TASK OBJECTIVE:
How many lines of the data contain the word "uniaxial"? Give only that number.

GIVEN ENTRIES:
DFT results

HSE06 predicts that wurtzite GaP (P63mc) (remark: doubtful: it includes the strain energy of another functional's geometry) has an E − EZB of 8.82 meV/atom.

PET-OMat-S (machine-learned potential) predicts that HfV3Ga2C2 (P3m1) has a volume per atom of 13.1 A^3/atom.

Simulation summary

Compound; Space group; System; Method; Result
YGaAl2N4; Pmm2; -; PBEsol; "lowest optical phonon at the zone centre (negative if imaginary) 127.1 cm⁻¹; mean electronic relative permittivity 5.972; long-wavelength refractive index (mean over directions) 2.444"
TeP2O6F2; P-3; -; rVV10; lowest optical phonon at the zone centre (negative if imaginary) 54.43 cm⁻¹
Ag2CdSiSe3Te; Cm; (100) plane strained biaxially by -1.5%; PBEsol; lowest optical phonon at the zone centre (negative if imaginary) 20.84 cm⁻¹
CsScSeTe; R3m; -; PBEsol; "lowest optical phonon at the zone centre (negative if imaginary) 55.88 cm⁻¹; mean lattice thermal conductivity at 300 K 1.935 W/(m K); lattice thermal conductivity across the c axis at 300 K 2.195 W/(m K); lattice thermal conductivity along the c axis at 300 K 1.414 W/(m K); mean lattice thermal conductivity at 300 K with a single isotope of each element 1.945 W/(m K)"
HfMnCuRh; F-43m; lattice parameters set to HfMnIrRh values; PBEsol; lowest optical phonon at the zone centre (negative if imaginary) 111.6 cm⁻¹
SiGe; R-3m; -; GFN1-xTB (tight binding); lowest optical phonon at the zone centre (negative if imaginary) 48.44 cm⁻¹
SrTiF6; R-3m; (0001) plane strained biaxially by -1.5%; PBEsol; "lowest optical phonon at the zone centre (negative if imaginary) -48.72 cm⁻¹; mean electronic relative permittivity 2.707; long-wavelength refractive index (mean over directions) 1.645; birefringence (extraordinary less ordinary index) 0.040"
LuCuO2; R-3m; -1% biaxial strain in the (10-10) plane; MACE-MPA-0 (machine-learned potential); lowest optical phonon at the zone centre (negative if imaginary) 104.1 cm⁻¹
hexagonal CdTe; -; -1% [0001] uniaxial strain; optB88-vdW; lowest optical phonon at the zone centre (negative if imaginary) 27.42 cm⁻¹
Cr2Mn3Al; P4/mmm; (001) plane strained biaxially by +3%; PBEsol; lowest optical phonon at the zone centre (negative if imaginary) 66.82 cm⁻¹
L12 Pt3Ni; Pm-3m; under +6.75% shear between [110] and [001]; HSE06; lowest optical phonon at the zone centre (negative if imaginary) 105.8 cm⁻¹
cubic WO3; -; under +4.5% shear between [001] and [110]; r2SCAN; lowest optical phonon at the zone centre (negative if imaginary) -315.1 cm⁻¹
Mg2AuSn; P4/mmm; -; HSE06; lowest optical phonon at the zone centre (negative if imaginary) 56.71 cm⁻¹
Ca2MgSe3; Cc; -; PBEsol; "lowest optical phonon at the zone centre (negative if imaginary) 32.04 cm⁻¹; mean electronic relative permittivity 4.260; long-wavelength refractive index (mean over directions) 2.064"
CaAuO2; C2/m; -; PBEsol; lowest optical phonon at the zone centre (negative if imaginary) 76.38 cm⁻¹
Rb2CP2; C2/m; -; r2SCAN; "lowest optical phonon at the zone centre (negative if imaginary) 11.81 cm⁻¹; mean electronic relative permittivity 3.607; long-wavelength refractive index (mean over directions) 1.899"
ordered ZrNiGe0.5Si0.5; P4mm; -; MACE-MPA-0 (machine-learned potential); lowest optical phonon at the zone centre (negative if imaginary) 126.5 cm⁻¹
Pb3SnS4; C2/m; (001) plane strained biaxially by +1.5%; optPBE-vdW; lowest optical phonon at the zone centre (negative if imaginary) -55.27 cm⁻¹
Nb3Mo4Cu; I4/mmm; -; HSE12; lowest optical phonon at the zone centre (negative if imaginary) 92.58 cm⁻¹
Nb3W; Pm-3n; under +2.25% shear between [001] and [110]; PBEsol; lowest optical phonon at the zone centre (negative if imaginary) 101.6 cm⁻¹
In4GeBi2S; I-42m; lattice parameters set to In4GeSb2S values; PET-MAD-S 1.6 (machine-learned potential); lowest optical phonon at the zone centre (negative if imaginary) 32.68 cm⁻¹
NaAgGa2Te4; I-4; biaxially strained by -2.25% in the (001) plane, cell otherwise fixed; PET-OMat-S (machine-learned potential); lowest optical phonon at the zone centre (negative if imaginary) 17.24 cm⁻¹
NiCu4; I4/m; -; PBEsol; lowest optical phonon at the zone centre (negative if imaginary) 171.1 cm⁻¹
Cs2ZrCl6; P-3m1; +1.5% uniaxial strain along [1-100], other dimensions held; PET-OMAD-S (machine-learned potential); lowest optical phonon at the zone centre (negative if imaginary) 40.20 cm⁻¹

EXERCISE ANSWER:
2